### [What to work on]
Begin at the line containing "## InPt2Hf2Sb [P1, no. 1]" in the data below and go on through the line containing "A: The static dielectric constant is 8.5.", repeating each line exactly; include both ends and no other line.

### [Data under study]
trigonal Si3N4(10-10) deposited on cubic HfO2(110) was studied in ML-r2SCAN+rVV10 with HSE06 band edges, where its valence band offset ΔE_v (positive if lower in HfO2) equals 1.72 eV.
Learned estimates of DFT results for known or invented materials.

## Sr2ZrO4 [I4/mmm]
ML-DFT (r2SCAN) results
conduction-band effective mass: 0.58 m0

## MoSrF6 [R-3, no. 148]
ML-r2SCAN+U results
conduction-band effective mass: 20.0 m0

## AuYSrSe3 [P21/m, no. 11]
ML-r2SCAN+rVV10 results
conduction-band effective mass: 0.32 m0

## InPt2Hf2Sb [P1, no. 1]
ML-DFT (r2SCAN) results
conduction-band effective mass: 0.86 m0

## Ca2AgScO3Se [P4/nmm]
ML-DFT (r2SCAN) results
conduction-band effective mass: 0.39 m0

## ZnMgGeSe4 [I-4, no. 82]
ML-r2SCAN+rVV10 results
conduction-band effective mass: 0.44 m0

## Ti2MnS4 [I41/a, no. 88]
ML-r2SCAN+U results
conduction-band effective mass: 1.16 m0

## CoBa2SbO6 [P21/c, no. 14]
ML-r2SCAN+U results
conduction-band effective mass: 18.6 m0

## Na2CaO4 [R-3c, no. 167]
ML-r2SCAN+rVV10 results
conduction-band effective mass: 0.95 m0

## MoCu2Tl4Na2F24 [Cmc21, no. 36]
ML-DFT (r2SCAN) results
conduction-band effective mass: 1.24 m0

## H26C22BrN5O3 [P21]
ML-r2SCAN+rVV10 results
conduction-band effective mass: 10.9 m0

## PbSe3 [P21/m]
ML-r2SCAN+rVV10 results
conduction-band effective mass: 0.224 m0

## FrAgPtF6 [P312]
ML-DFT (r2SCAN) results
conduction-band effective mass: 8.5 m0

## RhHgNaF6 [P-31c, no. 163]
ML-DFT (r2SCAN) results
conduction-band effective mass: 0.86 m0

## Mg5SrCl12 [C2/m, no. 12]
ML-r2SCAN+rVV10 results
conduction-band effective mass: 0.44 m0

## CuV5TlHfS9 [Fd-3m, no. 227]
ML-r2SCAN+rVV10 results
conduction-band effective mass: 2.57 m0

Predictions of a model fitted to DFT for real and hypothetical materials (not calculations):

Task: estimate the ML-DFT-r2SCAN result for amorphous In0.59Ga0.17Al0.15Sn0.09O1.545 (remark: a learned potential made the glass).
Answer: static dielectric constant 14.3

Q: What does ML-DFT-r2SCAN give for amorphous Al0.56B0.25Ba0.19OxNy (N/(N+O) = 0.06) (remark: a learned potential made the glass)?
A: The static dielectric constant is 8.5.

Q: What does ML-DFT-r2SCAN give for amorphous Al0.48Ta0.29Si0.23OxNy (N/(N+O) = 0.28) (remark: a learned potential made the glass)?
A: The static dielectric constant is 11.3.

Task: estimate the ML-DFT-r2SCAN result for amorphous Ag38Bi34Te28 (remark: a learned potential made the glass).
Answer: static dielectric constant 30.9

Q: What does ML-DFT-r2SCAN give for amorphous Ti79Zr21 oxide (remark: a learned potential made the glass)?
A: The static dielectric constant is 30.2.

Task: estimate the ML-DFT-r2SCAN result for amorphous Zn88Ni12 oxide (remark: a learned potential made the glass).
Answer: static dielectric constant 12.3

Q: What does ML-DFT-r2SCAN give for amorphous Hf0.44Mg0.39Si0.17O1.61 (remark: a learned potential made the glass)?
A: The static dielectric constant is 13.1.

Task: estimate the ML-DFT-r2SCAN result for amorphous Si64Na36 oxynitride with 27% N (remark: a learned potential made the glass).
Answer: static dielectric constant 6.55

Q: What does ML-DFT-r2SCAN give for amorphous Ti0.58Y0.35Si0.07O1.825 (remark: a learned potential made the glass)?
A: The static dielectric constant is 22.8.

Q: What does ML-DFT-r2SCAN give for amorphous Ti0.66Nb0.34O2.17 (remark: a learned potential made the glass)?
A: The static dielectric constant is 29.5.

Task: estimate the ML-DFT-r2SCAN result for amorphous Mo53Hf40Co7 oxynitride with 45% N (remark: a learned potential made the glass).
Answer: static dielectric constant 23.2

Task: estimate the ML-DFT-r2SCAN result for amorphous Nb0.58Ba0.42O1.87 (remark: a learned potential made the glass).
Answer: static dielectric constant 15.7

Task: estimate the ML-DFT-r2SCAN result for amorphous Ti0.9B0.1O1.95 (remark: a learned potential made the glass).
Answer: static dielectric constant 28.3

Task: estimate the ML-DFT-r2SCAN result for amorphous Si0.45Y0.34B0.12Al0.09O1.725 (remark: a learned potential made the glass).
Answer: static dielectric constant 8.7

Task: estimate the ML-DFT-r2SCAN result for amorphous Al53Si30B14Pd3 oxide (remark: a learned potential made the glass).
Answer: static dielectric constant 6.10

Task: estimate the ML-DFT-r2SCAN result for amorphous Sn56S34Ga10 oxide (remark: a learned potential made the glass).
Answer: static dielectric constant 10.3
ML estimates for real and hypothetical materials (not calculations).

Calculations on Cs4Cu2HgO4 [P2/c] with ML-r2SCAN+U yield an estimated energy band gap of 1.94 eV.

Estimates from a network trained on simulations for real and hypothetical materials (not calculations)

ML-r²SCAN gives a (011̄2) slab of trigonal Ca₂B₂PbS₄O₃ [P3] an ionisation energy of 5.56 eV.
ML-r2SCAN with HSE06 band edges predicts that a vacant Ca site (Va_{Ca}) in rhombohedral Ca₃MoO₆ [R3̄] (in the growth that favours it most) (remark: further charges may be stable) has a formation energy (EF = Eg/2) of 2.69 eV.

RbIn(SeO4)2 (C2/m) by ML-r²SCAN -> effective mass of electrons 0.55 mₑ
Na7SbO6 (R3) by ML-r²SCAN -> effective mass of electrons 0.41 mₑ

Sr2AlSiP (P2_1/m, monoclinic), Si-on-Al antisite defect; ML-r2SCAN+rVV10 with HSE06 band edges (remark: further charges may be stable); (+/0) CTL above the VBM 0.60 eV
K5AuAs2 (P63/mmc), Ba on Au's site; ML-HSE (remark: further charges may be stable); (+/0) CTL above the VBM 0.99 eV
manganese cadmium sulfide Mn12Cd3S16 (Cmcm, orthorhombic), S self-interstitial; ML-HSE (remark: further charges may be stable); (+/0) CTL above the VBM 0.31 eV
gallium tantalate (P2/c, monoclinic), vanadium substitutional on Ta; ML-r2SCAN with HSE06 band edges (remark: further charges may be stable); (+/0) CTL above the VBM 1.02 eV
BPS4 (I222), Ge on B's site; ML-r2SCAN+rVV10 with HSE06 band edges (remark: further charges may be stable); (+/0) CTL above the VBM 1.71 eV
Rb3BP2 (C2/c, monoclinic), P self-interstitial; ML-HSE (remark: further charges may be stable); (+/0) CTL above the VBM 0.33 eV
Mg3Si2Ge4O15 (C2/c, monoclinic), Fe substitutional on Ge; ML-HSE (remark: further charges may be stable); (+/0) CTL above the VBM 0.76 eV
GaAlN2 (P3m1), Si on Al's site; ML-DD-RSH-CAM (remark: further charges may be stable); (+/0) CTL above the VBM 4.89 eV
* C2/m As2Te3(001) on P42/mnm CoF2(100), fit 3: ML-r2SCAN+rVV10 with HSE06 band edges conduction band lineup (film measured from the substrate) -1.67 eV
* P-3m1 MgCl2(0001)/I4/mmm Ca4Sb2O(001) heterointerface: ML-r2SCAN+rVV10 with HSE06 band edges conduction band lineup (film measured from the substrate) 0.29 eV
* F-43m CdSe(110)/P63mc ZnO(11-20) heterointerface: ML-r2SCAN+rVV10 with HSE06 band edges conduction band lineup (film measured from the substrate) -0.10 eV
* Fm-3m Li2S(111)/R3m MoS2(0001) heterointerface: ML-r2SCAN+rVV10 with HSE06 band edges conduction band lineup (film measured from the substrate) 3.15 eV
* Fm-3m NaBr(100)/Pnma MoO3(100) heterointerface: ML-r2SCAN+rVV10 with HSE06 band edges conduction band lineup (film measured from the substrate) 4.39 eV
* P-4m2 AlGaAs2(100) [zincblende (110)] on Pnma GeS(100): ML-r2SCAN+rVV10 with HSE06 band edges conduction band lineup (film measured from the substrate) 0.14 eV
* R-3m KLaO2(0001)/Pm-3m CsPbCl3(110) heterointerface: ML-r2SCAN+rVV10 with HSE06 band edges conduction band lineup (film measured from the substrate) 4.23 eV
* Pnma SrCaSn(100)/I4/mmm CaO2(001) heterointerface: ML-r2SCAN+rVV10 with HSE06 band edges conduction band lineup (film measured from the substrate) -1.33 eV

Surrogate-model predictions (not simulated directly)

CaAu2Si in Pnma by ML-DFT-r2SCAN -> real part of the relative permittivity at 633 nm 2.5
cubic Co3Al2Si2 in Pn-3m by ML-DFT-r2SCAN -> real part of the relative permittivity at 633 nm 3.5
orthorhombic Y6Ca5Au in Cmmm by ML-DFT-r2SCAN -> real part of the relative permittivity at 633 nm -6.2
hexagonal SnAsSe3 in P6_3mc by ML-DFT-r2SCAN -> real part of the relative permittivity at 633 nm 16.9
triclinic TaZn4FeCu2Au8 in P-1 by ML-DFT-r2SCAN -> real part of the relative permittivity at 633 nm -11.2
tetragonal Sr2Sc7Si in P-4m2 by ML-DFT-r2SCAN -> real part of the relative permittivity at 633 nm -3.2
orthorhombic Y6Ti2In in Immm by ML-DFT-r2SCAN -> real part of the relative permittivity at 633 nm -2.2
tetragonal ScIr4Sb2 in P4_2/mnm by ML-DFT-r2SCAN -> real part of the relative permittivity at 633 nm 9.4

Properties predicted by machine learning for real and hypothetical materials (not calculations):

| Compound | Space group | Theory | Result |
|---|---|---|---|
| C5H8O4 | C2/c, No. 15 | ML-r2SCAN+rVV10 shifted to the HSE06 gap | direct-transition absorption coefficient α(589 nm) 0.0 per μm |
| LaNaS2 | R-3m, No. 166 | ML-r2SCAN | birefringence Δn 0.267 |
| K3Cs9Te4Cl3F | Pm, No. 6 | ML-r2SCAN+SOC | spin-splitting strength α in the conduction band 0.0896 eV Å |
| MgV3F8 | C2/m | ML-r2SCAN+U+rVV10 | VB1–VB2 splitting in the spin channel of the VBM 0.016 eV |
| CsMgCO3F | P-62m, No. 189 | ML-r2SCAN | intensity of the strongest IR band 2304 km/mol |
| Tl6Zn4Ge3Te11 | P-4 | ML-r2SCAN+SOC | spin splitting of the valence band 16.80 meV |
| Pt4YSr2Ge3 | P-4m2, No. 115 | ML-r2SCAN | ρ 10.0 g cm⁻³ |
| GePO3N | P1, No. 1 | ML-r2SCAN | phonon free energy F_ph(50 K) 98.2 meV/atom |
A fitted model's guesses (not simulated directly):

InGaSiS (space group No. 111); ML-r2SCAN+rVV10; hole mass 0.43 m_e
monolayer GaSe on NbSe2; ML-r2SCAN+rVV10 with HSE06 band edges (remark: this method failed a lab check); electron barrier 2.16 eV
a-Hf0.88Lu0.12OxNy (N/(N+O) = 0.13); ML-r2SCAN+rVV10 (remark: a learned potential made the glass); Young's modulus 152 GPa
Zr2MgIn2C4 (space group P21/c); ML-DFT-r2SCAN; energy of formation -0.26 eV per atom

{"compound": "Ca2OS", "space_group": "R-3m", "method": "ML-r²SCAN+rVV10 shifted to the HSE06 gap", "estimated onset above band gap [eV]": 0.57}
{"compound": "C18H14Br2O2S2", "space_group": "P-1", "method": "ML-r²SCAN+rVV10 shifted to the HSE06 gap", "estimated onset above band gap [eV]": 0.07}
{"compound": "Tl3WO3F3", "space_group": "R3", "method": "ML-r²SCAN shifted to the HSE06 gap+SOC", "estimated onset above band gap [eV]": 0.15}
{"compound": "Na4FeAuO5", "space_group": "Cmcm", "method": "ML-r²SCAN+U shifted to the HSE06 gap", "estimated onset above band gap [eV]": 0.18}
{"compound": "FeLaReO6", "space_group": "P-31c", "method": "ML-r²SCAN+U shifted to the HSE06 gap", "estimated onset above band gap [eV]": 0.11}
{"compound": "TlZn(NO2)3", "space_group": "R3", "method": "ML-r²SCAN shifted to the HSE06 gap", "estimated onset above band gap [eV]": 0.11}
{"compound": "MgSn3Br8", "space_group": "R-3m", "method": "ML-r²SCAN+U+rVV10 shifted to the HSE06 gap", "estimated onset above band gap [eV]": 0.38}
{"compound": "La2O3", "space_group": "R32", "method": "ML-r²SCAN shifted to the HSE06 gap", "estimated onset above band gap [eV]": 0.29}
{"compound": "RbKAg2Br4", "space_group": "I222", "method": "ML-r²SCAN+rVV10 shifted to the HSE06 gap", "estimated onset above band gap [eV]": 1.27}
{"compound": "Rb2LiAu3F12", "space_group": "R-3", "method": "ML-r²SCAN shifted to the HSE06 gap", "estimated onset above band gap [eV]": 0.13}
{"compound": "K3Sr2NpO6", "space_group": "C2/m", "method": "ML-r²SCAN shifted to the HSE06 gap", "estimated onset above band gap [eV]": 0.26}
{"compound": "Rb2TcI4Br2", "space_group": "I4/mmm", "method": "ML-r²SCAN+rVV10 shifted to the HSE06 gap", "estimated onset above band gap [eV]": 0.30}
{"compound": "Rb2Nd3Ho5Si3Te3O16", "space_group": "P21", "method": "ML-r²SCAN shifted to the HSE06 gap", "remark": "4f levels left out", "estimated onset above band gap [eV]": 0.34}
{"compound": "Ba3YTa3O12", "space_group": "R3m", "method": "ML-r²SCAN shifted to the HSE06 gap", "estimated onset above band gap [eV]": 0.27}
{"compound": "Rb2ZrI3Cl3", "space_group": "Cc", "method": "ML-r²SCAN+rVV10 shifted to the HSE06 gap", "estimated onset above band gap [eV]": 0.12}
{"compound": "Mn3W(SeO4)6", "space_group": "R3", "method": "ML-r²SCAN+U shifted to the HSE06 gap", "estimated onset above band gap [eV]": 0.06}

# Output of a DFT surrogate for possibly hypothetical materials (not simulated directly)

Q: What does ML-DFT-r2SCAN give for Ni3Ga2Si2 (C2/m)?
A: The v_m is 3.48 km/s.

Estimates, from a fitted model

# ML-estimated shear modulus μ [GPa]; ML-estimated thermal conductivity [W/(m K)]; ML-estimated Debye temperature [K]; ML-estimated formation enthalpy [eV atom⁻¹]
cubic Ba2MnO4 (Fd-3m): 46, 1.63, 342, -2.67
CuH8V4O6: 52, 3.69, 563, -1.28
Cd0.8Mn0.2GeAs2: 27, 2.65, 236, -0.13
Ca2Eu3Si7: 38, 2.94, 314, -0.60
Si0.7Al0.3O1.972H0.016: 37, 7.6, 524, -3.19
Nb0.85CoAs0.9Sb0.1: 80, 4.83, 386, -0.52
Y2PtO4: 70, 4.45, 391, -2.93
nickel orthotitanate: 75, 6.1, 581, -2.13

LaPt2In3 [P6/mmm, #191] by ML-r²SCAN => Poisson's coefficient ν 0.32
Rb6CaNp3Ni6S13 [Pnma, #62] by ML-r2SCAN shifted to the HSE06 gap => η_max of an ideal 0.5 μm thick solar cell (direct transitions only) 27 %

ML-r²SCAN+rVV10 predicts that Amm2 BaTiO3(010) on Pmmn Cu3Al(021), fit 2 (remark: this method failed a lab check) has a work per unit area to separate the interface into two free surfaces of 1.34 J/m². ML-r²SCAN+rVV10 predicts that the NaCl-type ThP(100)/tetragonal MoSi2(101) interface (remark: this method failed a lab check) has a work per unit area to separate the interface into two free surfaces of 2.09 J/m². ML-r²SCAN+rVV10 gives the MAX-phase Zr2InN(0001)/chalcopyrite MgGeAs2(110) interface, lattice match 3 (remark: this method failed a lab check) a work per unit area to separate the interface into two free surfaces of 3.01 J/m². ML-r²SCAN+rVV10 gives P63/mmc La(0001) on I222 Ag2BaSnSe4(010) (remark: this method failed a lab check) a work per unit area to separate the interface into two free surfaces of 2.14 J/m².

Estimates, from a fitted model

# ML-estimated energy of formation [eV/atom]; ML-estimated Debye temperature θ_D [kelvin]; ML-estimated bulk modulus [gigapascals]
LaNi2Al20: -0.24 460 90
MnH₂SeO₅: -1.24 330 38
FeAg2SiTe4: -0.14 170 41
MnTeO4: -1.54 430 120
Ce5Mg3: -0.11 160 28
Au3Al: -0.27 150 140
LaFe: 0.02 190 48
BClO: -1.89 240 10
SnGeO<sub>4</sub>: -1.96 610 220
YRu2: -0.26 260 170
SiAu: -0.05 230 110
sodium auride: -0.28 180 39
NaBe<sub>3</sub>B<sub>6</sub>H<sub>25</sub>: -0.16 410 15
Li3Hg11: -0.25 110 35
YScTeO<sub>6</sub>: -2.83 500 150
Sb<sub>0.7</sub>As<sub>1.3</sub>: -0.05 250 47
Neural-network predictions for known or invented materials (not simulated directly):

* β-Al1.5In0.5O3/β-AlGaO3 on β-Al1.5Ga0.5O3(−201): an ML model of a dielectric-dependent hybrid+SOC (remark: this method failed a lab check) valence band offset (first layer relative to the second layer) 0.3 eV
* SrSnO3–PbTi0.5Ge0.5O3 heterointerface (substrate: SrHfO3(001)): an ML model of a dielectric-dependent hybrid+SOC (remark: this method failed a lab check) valence band offset (first layer relative to the second layer) -1.5 eV
* CaSnO3–NaTaO3 heterointerface (substrate: SrHfO3(001)): an ML model of a dielectric-dependent hybrid+SOC (remark: this method failed a lab check) valence band offset (first layer relative to the second layer) -0.6 eV
* KTaO3–La0.5Y0.5ScO3 heterointerface (substrate: NdScO3(001)): an ML model of a dielectric-dependent hybrid+SOC (remark: this method failed a lab check) valence band offset (first layer relative to the second layer) 0.0 eV
* β-Ga2O3/β-Al1.25Ga0.75O3 on β-Ga2O3(−201): an ML model of a dielectric-dependent hybrid+SOC (remark: this method failed a lab check) valence band offset (first layer relative to the second layer) 0.3 eV
* β-Al0.25In0.25Ga1.5O3–β-Al1.25In0.5Ga0.25O3 heterointerface (substrate: β-Al0.5Ga1.5O3(001)): an ML model of a dielectric-dependent hybrid+SOC (remark: this method failed a lab check) valence band offset (first layer relative to the second layer) 0.1 eV
* β-(Al0.625Ga0.375)2O3–β-(In0.125Ga0.875)2O3 heterointerface (substrate: β-Ga2O3(001)): an ML model of a dielectric-dependent hybrid+SOC (remark: this method failed a lab check) valence band offset (first layer relative to the second layer) -0.2 eV
* β-In0.25Ga1.75O3/β-Al0.75Ga1.25O3 on β-Al0.25In0.25Ga1.5O3(010): an ML model of a dielectric-dependent hybrid+SOC (remark: this method failed a lab check) valence band offset (first layer relative to the second layer) -0.1 eV
* β-(Al0.375Ga0.625)2O3–β-Al0.75In0.5Ga0.75O3 heterointerface (substrate: β-In0.5Ga1.5O3(001)): an ML model of a dielectric-dependent hybrid+SOC (remark: this method failed a lab check) valence band offset (first layer relative to the second layer) 0.0 eV
* K0.5Na0.5SbO3–SrHfO3 heterointerface (substrate: SrHfO3(001)): an ML model of a dielectric-dependent hybrid+SOC (remark: this method failed a lab check) valence band offset (first layer relative to the second layer) 0.1 eV
* β-(In0.125Ga0.875)2O3–β-Al1.25In0.25Ga0.5O3 heterointerface (substrate: β-AlGaO3(−201)): an ML model of a dielectric-dependent hybrid+SOC (remark: this method failed a lab check) valence band offset (first layer relative to the second layer) 0.3 eV
* Sr0.5Pb0.5SnO3–AgNbO3 heterointerface (substrate: BaTiO3(001)): an ML model of a dielectric-dependent hybrid+SOC (remark: this method failed a lab check) valence band offset (first layer relative to the second layer) -0.2 eV
* La0.5Y0.5ScO3/PbSn0.5Ti0.5O3 on K0.5Ag0.5NbO3(001): an ML model of a dielectric-dependent hybrid+SOC (remark: this method failed a lab check) valence band offset (first layer relative to the second layer) -0.9 eV
* SrSnO3–LaScO3 heterointerface (substrate: SrZr0.75Sn0.25O3(001)): an ML model of a dielectric-dependent hybrid+SOC (remark: this method failed a lab check) valence band offset (first layer relative to the second layer) -0.6 eV
* LaAl0.25Y0.75O3–PbHfO3 heterointerface (substrate: Ca0.5Pb0.5HfO3(001)): an ML model of a dielectric-dependent hybrid+SOC (remark: this method failed a lab check) valence band offset (first layer relative to the second layer) -0.8 eV
* β-(Al0.375Ga0.625)2O3–β-(Al0.625Ga0.375)2O3 heterointerface (substrate: β-Sc2O3(010)): an ML model of a dielectric-dependent hybrid+SOC (remark: this method failed a lab check) valence band offset (first layer relative to the second layer) 0.1 eV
Within ML-r2SCAN meta-GGA, MnFe2B (space group I-4) is found to have a ħω_p of 2.20 eV.

silver(111)/lithium carbonate (001) (zabuyelite type) was studied in ML-r2SCAN+rVV10 with HSE06 band edges, where its n-type Schottky barrier height equals 3.86 eV.

Within ML-r2SCAN+U, monoclinic Mo1 Na2 Ni3 O12 Sr2 Te1 (space group C2/m, no. 12) is found to have an estimated bandgap of 2.71 eV.

Within ML-HSE06 hybrid DFT, a native Ta interstitial in orthorhombic gallium tantalate (GaTaO₄) (space group Pbcn, no. 60) (remark: further charges may be stable) is found to have an acceptor level (0/-) above Ev of 4.29 eV.

Within ML-r2SCAN+U, monoclinic Ba1 O10 P2 V2 (space group P2₁/c, no. 14) is found to have an effective mass of electrons of 14.5 mₑ.

Within ML-r2SCAN meta-GGA, the orthorhombic Cu2 Rh1 Si1 (111) surface (space group Cmcm, no. 63) is found to have a work function Φ of 4.71 eV.

Within ML-HSE06 hybrid DFT, orthorhombic Ba2 C1 Mg2 N4 (space group Pnma, no. 62) is found to have a high-frequency dielectric constant ε∞ of 4.52.

A dilute Ga impurity in hexagonal yttrium (Y) (space group P6₃/mmc, no. 194) was studied in ML-r2SCAN meta-GGA, where its heat of solution with respect to the pure elemental solute equals -0.95 eV.

Within ML-HSE06 hybrid DFT, Ba3CuMnO6 (space group C2/c) is found to have an estimated bandgap of 3.24 eV.

A single Sc ↔ Ta site swap in orthorhombic O7 Sc3 Ta1 (space group Cmcm, no. 63) (charge: 0) was studied in ML-r2SCAN meta-GGA, where its site-exchange energy for two neighboring atoms equals 0.73 eV.

Within ML-r2SCAN meta-GGA, trigonal Al1 P1 S1 Zn1 (space group P3m1, no. 156) is found to have an estimated bandgap of 2.60 eV.

InAs0.9375Sb0.0625/GaP0.0625Sb0.9375 on GaSb(001) was studied in ML-HSE06 + SOC (remark: this method failed a lab check), where its conduction-band offset (GaP₀.₀₆₂₅Sb₀.₉₃₇₅ minus InAs₀.₉₃₇₅Sb₀.₀₆₂₅) equals 0.82 eV.

Within ML-r2SCAN+rVV10, the (11-24) surface of MgTe (space group P63/mmc) is found to have an E_vac − E_VBM of 5.21 eV.

LaHfSn5IrRh (space group I-4m2) was studied in ML-r2SCAN meta-GGA, where its ħω_p equals 3.12 eV.

trigonal dititanium oxide (0001)/cubic cesium auride (110) was studied in ML-r2SCAN+rVV10 (remark: this method failed a lab check), where its work of separation equals 1.67 J/m².

the orthorhombic Ga1 Sb3 Sr3 (001) surface (space group Cmce, no. 64) was studied in ML-r2SCAN+rVV10, where its surface energy σ equals 0.51 J/m².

### [Output for this task]
## InPt2Hf2Sb [P1, no. 1]
ML-DFT (r2SCAN) results
conduction-band effective mass: 0.86 m0

## Ca2AgScO3Se [P4/nmm]
ML-DFT (r2SCAN) results
conduction-band effective mass: 0.39 m0

## ZnMgGeSe4 [I-4, no. 82]
ML-r2SCAN+rVV10 results
conduction-band effective mass: 0.44 m0

## Ti2MnS4 [I41/a, no. 88]
ML-r2SCAN+U results
conduction-band effective mass: 1.16 m0

## CoBa2SbO6 [P21/c, no. 14]
ML-r2SCAN+U results
conduction-band effective mass: 18.6 m0

## Na2CaO4 [R-3c, no. 167]
ML-r2SCAN+rVV10 results
conduction-band effective mass: 0.95 m0

## MoCu2Tl4Na2F24 [Cmc21, no. 36]
ML-DFT (r2SCAN) results
conduction-band effective mass: 1.24 m0

## H26C22BrN5O3 [P21]
ML-r2SCAN+rVV10 results
conduction-band effective mass: 10.9 m0

## PbSe3 [P21/m]
ML-r2SCAN+rVV10 results
conduction-band effective mass: 0.224 m0

## FrAgPtF6 [P312]
ML-DFT (r2SCAN) results
conduction-band effective mass: 8.5 m0

## RhHgNaF6 [P-31c, no. 163]
ML-DFT (r2SCAN) results
conduction-band effective mass: 0.86 m0

## Mg5SrCl12 [C2/m, no. 12]
ML-r2SCAN+rVV10 results
conduction-band effective mass: 0.44 m0

## CuV5TlHfS9 [Fd-3m, no. 227]
ML-r2SCAN+rVV10 results
conduction-band effective mass: 2.57 m0

Predictions of a model fitted to DFT for real and hypothetical materials (not calculations):

Task: estimate the ML-DFT-r2SCAN result for amorphous In0.59Ga0.17Al0.15Sn0.09O1.545 (remark: a learned potential made the glass).
Answer: static dielectric constant 14.3

Q: What does ML-DFT-r2SCAN give for amorphous Al0.56B0.25Ba0.19OxNy (N/(N+O) = 0.06) (remark: a learned potential made the glass)?
A: The static dielectric constant is 8.5.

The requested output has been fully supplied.